PROBLEM TO SOLVE: Which lines of the records contain the word "neutral"? Copy each one.

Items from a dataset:
>>
Formula & Space group & Case & Method & Remark & Result \\
\hline
GdLuO$_3$ & Pnma & (001) slab, 11.2 Å slab & r²SCAN & - & largest atomic spin magnetic moment 6.760 Bohr magnetons \\
Ga2AlSb3 & P63mc & neutral Sb vacancy (next to 3 Al and 1 Ga), 36-atom cell & r²SCAN & - & largest atomic spin magnetic moment 0.130 Bohr magnetons \\
HfZrV2S8 & C2/m & sheet, 2 layers & r²SCAN & - & largest atomic spin magnetic moment 1.128 Bohr magnetons \\
AgCuF$_6$ & R$\bar{3}$ & - & HISS & - & largest atomic spin magnetic moment 1.332 Bohr magnetons \\
CsVSSe$_2$ & P$\bar{1}$ & (100) slab, 10.9 Å slab & HSE12 & - & largest atomic spin magnetic moment 1.655 Bohr magnetons \\
CeCuOTe & P4/nmm & (100) slab, 4.0 Å slab & HSE & - & largest atomic spin magnetic moment 0.920 Bohr magnetons \\
BaH$_2$Ni$_3$V$_2$O$_{10}$ & R$\bar{3}$m & - & AK13 & not the ground state & largest atomic spin magnetic moment 1.626 Bohr magnetons \\
MgCoO$_3$ & R$\bar{3}$ & - & GGA-PBEsol & - & largest atomic spin magnetic moment 0.705 Bohr magnetons \\
L21 GdPd$_2$In & - & (110) slab, 4.8 Å slab & PBEsol+SOC & - & largest atomic spin magnetic moment 6.698 Bohr magnetons; maximum absolute local orbital moment 0.192 Bohr magnetons \\
ScGe$_2$TaO$_8$ & I$\bar{4}$m2 & neutral H interstitial, supercell of 24 atoms & r²SCAN & doubtful: differences from other cells or methods may come from unequal k-meshes, smearings or other settings & largest atomic spin magnetic moment 0.450 Bohr magnetons \\
BaCoS$_2$O$_8$ & C2/m & - & TM & - & largest atomic spin magnetic moment 2.696 Bohr magnetons; 50th-percentile optical transition energy 11.38 eV \\
Ba$_6$Ni$_5$O$_{15}$ & R32 & - & r²SCAN & - & largest atomic spin magnetic moment 1.619 Bohr magnetons \\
<<
YOUR RESPONSE:
Ga2AlSb3 & P63mc & neutral Sb vacancy (next to 3 Al and 1 Ga), 36-atom cell & r²SCAN & - & largest atomic spin magnetic moment 0.130 Bohr magnetons \\
ScGe$_2$TaO$_8$ & I$\bar{4}$m2 & neutral H interstitial, supercell of 24 atoms & r²SCAN & doubtful: differences from other cells or methods may come from unequal k-meshes, smearings or other settings & largest atomic spin magnetic moment 0.450 Bohr magnetons \\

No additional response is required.